Only one stretch of the data below should be repeated: the lines from the line containing "Al 12.778 2.314 5.739" through the line containing "Al 21.297 4.649 9.011", inclusive, exactly as they are.

## Provided information
━━━━━━━━━━━━━━━━━━━━
Relaxed structures from a DFT study of S on Al's site at the 1/2⟨110⟩ edge dislocation in Al (Fm-3m)

They can include metastable forms and reference structures, such as a clean host or a free molecule. Learned potentials proposed many of the starting structures, and made any amorphous part.

The defect in the perfect supercell (Al287S), relaxed in PBEsol with the first 44 atoms held:
288
Lattice="22.7141 0 0 11.357 20.8642 0 0 0 9.8355" pbc="T T T"
Al 5.679 6.955 0
Al 8.518 6.955 0
Al 11.357 6.955 0
Al 14.196 6.955 0
Al 9.937 2.318 0.82
Al 18.455 9.273 0.82
Al 21.294 9.273 0.82
Al 24.134 9.273 0.82
Al 8.518 4.637 1.639
Al 11.357 4.637 1.639
Al 19.875 11.591 1.639
Al 22.714 11.591 1.639
Al 7.098 6.955 2.459
Al 9.937 6.955 2.459
Al 12.777 6.955 2.459
Al 21.294 13.91 2.459
Al 17.036 9.273 3.279
Al 19.875 9.273 3.279
Al 22.714 9.273 3.279
Al 25.553 9.273 3.279
Al 9.937 4.637 4.098
Al 21.294 11.591 4.098
Al 5.679 6.955 4.918
Al 8.518 6.955 4.918
Al 11.357 6.955 4.918
Al 14.196 6.955 4.918
Al 9.937 2.318 5.737
Al 18.455 9.273 5.737
Al 21.294 9.273 5.737
Al 24.134 9.273 5.737
Al 8.518 4.637 6.557
Al 11.357 4.637 6.557
Al 19.875 11.591 6.557
Al 22.714 11.591 6.557
Al 7.098 6.955 7.377
Al 9.937 6.955 7.377
Al 12.777 6.955 7.377
Al 21.294 13.91 7.377
Al 17.036 9.273 8.196
Al 19.875 9.273 8.196
Al 22.714 9.273 8.196
Al 25.553 9.273 8.196
Al 9.937 4.637 9.016
Al 21.294 11.591 9.016
Al 2.851 0.006 0.005
Al 8.519 0.001 -0.001
Al 11.352 0.002 0.003
Al 14.193 0.001 0
Al 17.022 0.005 0.009
Al 19.874 0.027 0.006
Al 22.721 0.032 0.008
Al 17.034 6.956 0
Al 19.876 6.954 0.003
Al 22.715 6.954 0.002
Al 1.421 2.32 0.824
Al 4.26 2.322 0.821
Al 7.098 2.319 0.82
Al 12.774 2.317 0.821
Al 15.614 2.319 0.824
Al 18.454 2.322 0.826
Al 21.293 2.341 0.828
Al 7.094 9.268 0.818
Al 9.936 9.267 0.818
Al 12.78 9.269 0.818
Al 15.616 9.271 0.818
Al 26.973 9.272 0.818
Al 9.939 16.119 0.831
Al 12.784 16.226 0.818
Al 15.618 16.232 0.817
Al 18.46 16.229 0.816
Al 21.294 16.228 0.819
Al 24.13 16.226 0.821
Al 26.969 16.227 0.819
Al 29.808 16.227 0.813
Al 2.841 4.642 1.644
Al 5.683 4.638 1.643
Al 14.193 4.639 1.64
Al 17.035 4.641 1.642
Al 19.871 4.639 1.647
Al 22.715 4.638 1.643
Al 8.516 11.577 1.633
Al 11.358 11.579 1.632
Al 14.197 11.59 1.636
Al 17.037 11.591 1.636
Al 25.553 11.592 1.636
Al 28.393 11.589 1.638
Al 17.046 18.546 1.638
Al 19.878 18.548 1.64
Al 22.71 18.546 1.64
Al 25.541 18.549 1.64
Al 14.215 18.552 1.643
Al 28.369 18.553 1.649
Al 11.448 18.577 1.732
Al 31.145 18.575 1.713
Al 1.434 0.011 2.471
Al 4.268 0.005 2.466
Al 7.101 0 2.458
Al 9.936 0.002 2.461
Al 12.771 0.003 2.46
Al 15.602 0.006 2.471
Al 18.436 0.014 2.478
Al 21.294 0.009 2.469
Al 4.257 6.957 2.46
Al 15.617 6.954 2.461
Al 18.458 6.956 2.462
Al 21.293 6.953 2.462
Al 24.135 6.958 2.461
Al 9.935 13.869 2.47
Al 12.778 13.907 2.451
Al 15.618 13.913 2.455
Al 18.454 13.911 2.457
Al 24.135 13.908 2.459
Al 26.972 13.909 2.457
Al 29.812 13.904 2.453
Al 2.844 2.329 3.283
Al 5.681 2.323 3.28
Al 8.518 2.319 3.279
Al 11.356 2.319 3.28
Al 14.191 2.321 3.281
Al 17.03 2.326 3.287
Al 19.877 2.32 3.292
Al 22.713 2.317 3.287
Al 5.677 9.273 3.277
Al 8.515 9.271 3.279
Al 11.357 9.271 3.281
Al 14.197 9.271 3.279
Al 11.353 16.23 3.259
Al 14.197 16.231 3.273
Al 17.037 16.232 3.271
Al 19.874 16.226 3.276
Al 22.711 16.226 3.278
Al 25.552 16.23 3.276
Al 28.394 16.23 3.276
Al 31.236 16.229 3.26
Al 4.261 4.639 4.1
Al 7.101 4.639 4.099
Al 12.776 4.64 4.099
Al 15.615 4.64 4.103
Al 18.457 4.636 4.107
Al 21.296 4.635 4.1
Al 24.134 4.639 4.102
Al 7.098 11.59 4.094
Al 9.937 11.58 4.095
Al 12.775 11.588 4.097
Al 15.618 11.59 4.095
Al 18.457 11.591 4.096
Al 24.132 11.59 4.096
Al 26.972 11.591 4.094
Al 15.628 18.547 4.099
Al 18.459 18.543 4.096
Al 21.291 18.546 4.099
Al 24.129 18.546 4.102
Al 32.65 18.547 4.09
Al 26.962 18.55 4.101
Al 12.798 18.551 4.154
Al 29.795 18.55 4.151
Al 0.007 0.002 4.928
Al 2.85 0.012 4.927
Al 5.688 0.003 4.921
Al 8.518 -0.001 4.917
Al 11.357 0 4.919
Al 14.19 0.003 4.92
Al 17.026 0.011 4.93
Al 19.872 -0.002 4.931
Al 17.037 6.956 4.919
Al 19.875 6.955 4.918
Al 22.716 6.956 4.919
Al 25.552 6.955 4.918
Al 8.515 13.907 4.914
Al 11.357 13.907 4.914
Al 14.192 13.909 4.914
Al 17.033 13.91 4.917
Al 19.874 13.91 4.917
Al 22.713 13.908 4.918
Al 25.554 13.908 4.914
Al 28.394 13.907 4.913
Al 1.427 2.321 5.74
Al 4.264 2.325 5.739
Al 7.098 2.322 5.739
Al 12.773 2.32 5.736
Al 15.612 2.323 5.74
Al 18.452 2.319 5.744
Al 7.097 9.271 5.735
Al 9.938 9.273 5.738
Al 12.777 9.273 5.733
Al 15.619 9.273 5.733
Al 26.971 9.274 5.737
Al 9.936 16.237 5.731
Al 12.78 16.219 5.729
Al 15.626 16.223 5.732
Al 18.457 16.227 5.736
Al 21.296 16.227 5.736
Al 24.132 16.231 5.739
Al 26.964 16.226 5.73
Al 29.806 16.221 5.726
Al 21.295 2.306 5.752
Al 8.517 11.592 6.549
Al 11.357 11.591 6.547
Al 14.198 11.589 6.547
Al 28.388 11.588 6.549
Al 2.843 4.64 6.557
Al 5.681 4.641 6.556
Al 14.194 4.641 6.556
Al 17.035 4.64 6.556
Al 19.879 4.635 6.554
Al 22.715 4.635 6.555
Al 17.039 11.591 6.552
Al 25.551 11.591 6.554
Al 11.339 18.542 6.594
Al 14.217 18.547 6.561
Al 17.038 18.546 6.561
Al 19.881 18.548 6.559
Al 22.712 18.547 6.559
Al 25.55 18.548 6.564
Al 28.374 18.549 6.56
Al 31.243 18.541 6.597
Al 4.263 0.005 7.379
Al 7.1 0 7.379
Al 9.938 0.003 7.379
Al 12.773 0 7.38
Al 15.613 0.002 7.383
Al 4.257 6.956 7.375
Al 15.617 6.957 7.375
Al 18.457 6.955 7.376
Al 21.296 6.953 7.376
Al 24.132 6.956 7.377
Al 9.936 13.896 7.366
Al 12.777 13.905 7.372
Al 15.618 13.906 7.372
Al 18.458 13.909 7.374
Al 24.132 13.911 7.375
Al 26.972 13.904 7.372
Al 29.811 13.908 7.372
Al 32.652 20.844 7.4
Al 12.772 20.86 7.389
Al 29.818 20.856 7.39
Al 2.844 2.318 8.196
Al 5.682 2.322 8.194
Al 8.518 2.319 8.196
Al 11.354 2.319 8.199
Al 14.192 2.322 8.198
Al 17.033 2.32 8.198
Al 19.871 2.333 8.196
Al 22.718 2.333 8.194
Al 5.676 9.271 8.192
Al 8.517 9.273 8.193
Al 11.358 9.269 8.191
Al 14.2 9.271 8.192
Al 11.372 16.216 8.182
Al 14.216 16.22 8.184
Al 17.041 16.228 8.196
Al 19.88 16.227 8.197
Al 22.712 16.227 8.196
Al 25.549 16.232 8.199
Al 28.372 16.219 8.185
Al 31.213 16.213 8.176
Al 4.261 4.638 9.017
Al 7.099 4.638 9.018
Al 12.776 4.638 9.014
Al 15.614 4.638 9.016
Al 18.453 4.634 9.019
Al 21.297 4.646 9.014
Al 24.133 4.636 9.016
Al 7.094 11.585 9.005
Al 9.935 11.578 9.006
Al 12.78 11.581 9.008
Al 15.618 11.59 9.013
Al 18.458 11.592 9.014
Al 24.13 11.592 9.013
Al 26.971 11.592 9.013
Al 12.799 18.538 9.006
Al 15.619 18.549 9.021
Al 18.46 18.545 9.014
Al 21.295 18.546 9.017
Al 24.13 18.547 9.018
Al 26.972 18.548 9.021
Al 29.791 18.535 9.005
S 32.685 18.34 9.682
Al 5.683 0.003 9.833
Al 25.553 6.958 9.833
Al 8.511 13.884 9.826
Al 11.363 13.885 9.824
Al 14.198 13.906 9.829
Al 17.039 13.909 9.83
Al 19.878 13.909 9.832
Al 22.713 13.911 9.834
Al 25.551 13.91 9.834
Al 28.392 13.911 9.832

The defect in the perfect supercell (Al287S), relaxed in PBEsol with the first 46 atoms held:
288
Lattice="22.7141 0 0 11.357 20.8642 0 0 0 9.8355" pbc="T T T"
Al 5.679 6.955 0
Al 8.518 6.955 0
Al 11.357 6.955 0
Al 19.875 13.91 0
Al 9.937 2.318 0.82
Al 18.455 9.273 0.82
Al 21.294 9.273 0.82
Al 24.134 9.273 0.82
Al 8.518 4.637 1.639
Al 11.357 4.637 1.639
Al 19.875 11.591 1.639
Al 22.714 11.591 1.639
Al 7.098 6.955 2.459
Al 9.937 6.955 2.459
Al 12.777 6.955 2.459
Al 21.294 13.91 2.459
Al 17.036 9.273 3.279
Al 19.875 9.273 3.279
Al 22.714 9.273 3.279
Al 25.553 9.273 3.279
Al 9.937 4.637 4.098
Al 18.455 11.591 4.098
Al 21.294 11.591 4.098
Al 5.679 6.955 4.918
Al 8.518 6.955 4.918
Al 11.357 6.955 4.918
Al 19.875 13.91 4.918
Al 9.937 2.318 5.737
Al 18.455 9.273 5.737
Al 21.294 9.273 5.737
Al 24.134 9.273 5.737
Al 8.518 4.637 6.557
Al 11.357 4.637 6.557
Al 19.875 11.591 6.557
Al 22.714 11.591 6.557
Al 7.098 6.955 7.377
Al 9.937 6.955 7.377
Al 12.777 6.955 7.377
Al 21.294 13.91 7.377
Al 17.036 9.273 8.196
Al 19.875 9.273 8.196
Al 22.714 9.273 8.196
Al 25.553 9.273 8.196
Al 9.937 4.637 9.016
Al 18.455 11.591 9.016
Al 21.294 11.591 9.016
Al 0.028 0.012 0.014
Al 2.855 0.005 0.003
Al 8.519 0.001 0
Al 11.355 0.001 0.001
Al 14.194 0.002 -0.001
Al 19.862 0.106 0.013
Al 14.197 6.953 0
Al 17.034 6.956 0
Al 19.876 6.959 0.001
Al 22.715 6.957 0
Al 25.553 6.958 -0.001
Al 8.516 13.882 0
Al 11.364 13.894 0.002
Al 14.197 13.909 0.005
Al 25.551 13.908 0
Al 1.424 2.32 0.82
Al 4.261 2.32 0.821
Al 7.098 2.317 0.821
Al 12.772 2.32 0.82
Al 15.611 2.317 0.821
Al 21.305 2.339 0.823
Al 18.442 2.358 0.83
Al 7.097 9.271 0.82
Al 9.937 9.273 0.821
Al 12.777 9.274 0.82
Al 15.614 9.273 0.819
Al 26.974 9.272 0.819
Al 9.942 16.196 0.821
Al 12.765 16.239 0.825
Al 15.613 16.229 0.823
Al 18.454 16.228 0.821
Al 21.291 16.226 0.819
Al 24.128 16.224 0.816
Al 26.966 16.225 0.816
Al 29.807 16.215 0.821
Al 2.844 4.64 1.643
Al 5.685 4.638 1.641
Al 14.196 4.635 1.639
Al 17.033 4.646 1.641
Al 19.88 4.647 1.642
Al 22.72 4.643 1.64
Al 8.518 11.587 1.643
Al 11.357 11.593 1.643
Al 14.197 11.59 1.643
Al 17.035 11.591 1.639
Al 25.553 11.589 1.637
Al 28.393 11.588 1.639
Al 17.036 18.546 1.64
Al 19.873 18.546 1.642
Al 22.711 18.543 1.635
Al 25.547 18.547 1.641
Al 28.402 18.541 1.627
Al 14.212 18.543 1.651
Al 11.389 18.558 1.666
Al 31.211 18.519 1.754
Al 1.443 0.006 2.473
Al 4.271 0.001 2.467
Al 9.94 0.001 2.457
Al 12.777 0.002 2.459
Al 21.303 0.007 2.459
Al 4.258 6.956 2.459
Al 15.612 6.957 2.461
Al 18.457 6.956 2.46
Al 21.294 6.955 2.461
Al 24.136 6.957 2.46
Al 9.939 13.907 2.46
Al 12.78 13.91 2.46
Al 15.617 13.911 2.461
Al 18.455 13.909 2.462
Al 24.134 13.908 2.459
Al 26.972 13.906 2.458
Al 29.813 13.901 2.458
Al 18.459 20.862 2.46
Al 26.985 20.86 2.45
Al 29.821 20.856 2.453
Al 2.845 2.327 3.281
Al 5.681 2.32 3.28
Al 8.519 2.317 3.278
Al 11.357 2.319 3.28
Al 14.196 2.314 3.279
Al 17.034 2.317 3.283
Al 19.879 2.324 3.28
Al 22.718 2.321 3.281
Al 5.679 9.272 3.279
Al 8.516 9.272 3.28
Al 11.36 9.271 3.283
Al 14.196 9.273 3.28
Al 11.359 16.221 3.289
Al 14.195 16.227 3.282
Al 17.037 16.229 3.283
Al 19.872 16.227 3.278
Al 22.712 16.229 3.278
Al 25.551 16.226 3.273
Al 28.393 16.224 3.277
Al 31.237 16.208 3.294
Al 4.263 4.639 4.099
Al 7.101 4.638 4.099
Al 12.778 4.636 4.098
Al 15.618 4.635 4.099
Al 18.454 4.638 4.1
Al 21.297 4.641 4.093
Al 24.137 4.64 4.1
Al 7.097 11.587 4.098
Al 9.939 11.585 4.099
Al 12.777 11.591 4.1
Al 15.618 11.59 4.099
Al 24.133 11.589 4.096
Al 26.971 11.589 4.095
Al 12.772 18.546 4.116
Al 15.611 18.542 4.103
Al 18.452 18.545 4.098
Al 21.288 18.545 4.1
Al 24.127 18.548 4.098
Al 26.964 18.545 4.091
Al 29.798 18.538 4.143
Al 32.666 18.538 4.11
Al 0.01 0.006 4.91
Al 2.844 0.003 4.925
Al 8.518 -0.001 4.917
Al 11.355 0 4.918
Al 14.195 -0.001 4.913
Al 17.034 0.001 4.921
Al 19.875 0.004 4.904
Al 14.194 6.954 4.918
Al 17.035 6.956 4.916
Al 19.874 6.957 4.916
Al 22.716 6.959 4.918
Al 25.554 6.955 4.918
Al 8.519 13.899 4.921
Al 11.357 13.907 4.917
Al 14.196 13.909 4.923
Al 17.034 13.91 4.925
Al 22.712 13.908 4.916
Al 25.552 13.905 4.912
Al 28.392 13.902 4.913
Al 17.038 20.861 4.92
Al 1.428 2.323 5.737
Al 4.264 2.322 5.737
Al 7.099 2.319 5.738
Al 12.778 2.314 5.739
Al 15.617 2.316 5.74
Al 18.458 2.317 5.736
Al 21.3 2.32 5.738
Al 7.099 9.27 5.737
Al 9.94 9.273 5.737
Al 12.777 9.272 5.735
Al 15.616 9.274 5.734
Al 26.972 9.272 5.739
Al 12.773 16.228 5.744
Al 15.614 16.226 5.743
Al 18.452 16.226 5.738
Al 21.292 16.227 5.737
Al 24.126 16.227 5.734
Al 26.96 16.219 5.728
Al 29.805 16.211 5.736
Al 9.933 16.232 5.762
Al 19.88 4.641 6.548
Al 25.54 18.544 6.548
Al 28.371 18.535 6.55
Al 31.232 18.549 6.55
Al 2.845 4.641 6.554
Al 5.683 4.638 6.557
Al 14.196 4.637 6.556
Al 17.037 4.637 6.554
Al 22.719 4.639 6.552
Al 8.52 11.59 6.556
Al 11.36 11.59 6.557
Al 14.196 11.594 6.557
Al 17.038 11.591 6.558
Al 25.552 11.589 6.553
Al 28.389 11.586 6.554
Al 11.341 18.548 6.595
Al 14.197 18.549 6.567
Al 17.033 18.545 6.566
Al 19.875 18.547 6.558
Al 22.709 18.544 6.557
Al 21.3 0.015 7.35
Al 1.414 0.001 7.386
Al 4.263 0.003 7.379
Al 7.101 0 7.381
Al 9.94 0.002 7.377
Al 18.455 -0.002 7.37
Al 4.26 6.956 7.376
Al 15.616 6.956 7.375
Al 18.454 6.958 7.372
Al 21.296 6.955 7.373
Al 24.135 6.955 7.378
Al 9.94 13.893 7.371
Al 12.768 13.922 7.383
Al 15.61 13.914 7.379
Al 18.455 13.912 7.377
Al 24.131 13.907 7.374
Al 26.968 13.899 7.372
Al 29.811 13.905 7.374
Al 24.132 20.861 7.377
Al 26.973 20.859 7.379
Al 2.846 2.32 8.194
Al 5.681 2.32 8.197
Al 8.521 2.318 8.197
Al 11.357 2.318 8.198
Al 14.196 2.314 8.197
Al 17.038 2.319 8.196
Al 19.88 2.341 8.187
Al 22.722 2.333 8.194
Al 5.676 9.27 8.196
Al 8.519 9.274 8.196
Al 11.358 9.272 8.193
Al 14.2 9.272 8.195
Al 14.194 16.229 8.205
Al 17.032 16.231 8.2
Al 19.871 16.226 8.198
Al 22.71 16.226 8.196
Al 25.542 16.221 8.192
Al 28.375 16.212 8.186
Al 31.228 16.195 8.194
Al 11.333 16.254 8.214
Al 4.262 4.637 9.016
Al 7.099 4.637 9.019
Al 12.776 4.637 9.013
Al 15.615 4.638 9.016
Al 18.455 4.646 9.011
Al 21.297 4.649 9.011
Al 24.138 4.64 9.014
Al 7.098 11.588 9.013
Al 9.937 11.577 9.015
Al 12.778 11.59 9.016
Al 15.615 11.593 9.017
Al 24.13 11.591 9.014
Al 26.972 11.589 9.014
Al 15.597 18.548 9.023
Al 18.448 18.543 9.016
Al 21.286 18.546 9.015
Al 24.121 18.545 9.015
Al 26.93 18.541 9.011
Al 29.72 18.512 8.979
Al 12.743 18.552 9.027
S 32.113 18.763 9.356
Al 17.036 13.91 9.834
Al 22.711 13.909 9.834
Al 28.39 13.909 9.834
Al 17.038 20.861 9.834
Al 28.408 20.853 9.828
━━━━━━━━━━━━━━━━━━━━
## Solution for this exercise
Al 12.778 2.314 5.739
Al 15.617 2.316 5.74
Al 18.458 2.317 5.736
Al 21.3 2.32 5.738
Al 7.099 9.27 5.737
Al 9.94 9.273 5.737
Al 12.777 9.272 5.735
Al 15.616 9.274 5.734
Al 26.972 9.272 5.739
Al 12.773 16.228 5.744
Al 15.614 16.226 5.743
Al 18.452 16.226 5.738
Al 21.292 16.227 5.737
Al 24.126 16.227 5.734
Al 26.96 16.219 5.728
Al 29.805 16.211 5.736
Al 9.933 16.232 5.762
Al 19.88 4.641 6.548
Al 25.54 18.544 6.548
Al 28.371 18.535 6.55
Al 31.232 18.549 6.55
Al 2.845 4.641 6.554
Al 5.683 4.638 6.557
Al 14.196 4.637 6.556
Al 17.037 4.637 6.554
Al 22.719 4.639 6.552
Al 8.52 11.59 6.556
Al 11.36 11.59 6.557
Al 14.196 11.594 6.557
Al 17.038 11.591 6.558
Al 25.552 11.589 6.553
Al 28.389 11.586 6.554
Al 11.341 18.548 6.595
Al 14.197 18.549 6.567
Al 17.033 18.545 6.566
Al 19.875 18.547 6.558
Al 22.709 18.544 6.557
Al 21.3 0.015 7.35
Al 1.414 0.001 7.386
Al 4.263 0.003 7.379
Al 7.101 0 7.381
Al 9.94 0.002 7.377
Al 18.455 -0.002 7.37
Al 4.26 6.956 7.376
Al 15.616 6.956 7.375
Al 18.454 6.958 7.372
Al 21.296 6.955 7.373
Al 24.135 6.955 7.378
Al 9.94 13.893 7.371
Al 12.768 13.922 7.383
Al 15.61 13.914 7.379
Al 18.455 13.912 7.377
Al 24.131 13.907 7.374
Al 26.968 13.899 7.372
Al 29.811 13.905 7.374
Al 24.132 20.861 7.377
Al 26.973 20.859 7.379
Al 2.846 2.32 8.194
Al 5.681 2.32 8.197
Al 8.521 2.318 8.197
Al 11.357 2.318 8.198
Al 14.196 2.314 8.197
Al 17.038 2.319 8.196
Al 19.88 2.341 8.187
Al 22.722 2.333 8.194
Al 5.676 9.27 8.196
Al 8.519 9.274 8.196
Al 11.358 9.272 8.193
Al 14.2 9.272 8.195
Al 14.194 16.229 8.205
Al 17.032 16.231 8.2
Al 19.871 16.226 8.198
Al 22.71 16.226 8.196
Al 25.542 16.221 8.192
Al 28.375 16.212 8.186
Al 31.228 16.195 8.194
Al 11.333 16.254 8.214
Al 4.262 4.637 9.016
Al 7.099 4.637 9.019
Al 12.776 4.637 9.013
Al 15.615 4.638 9.016
Al 18.455 4.646 9.011
Al 21.297 4.649 9.011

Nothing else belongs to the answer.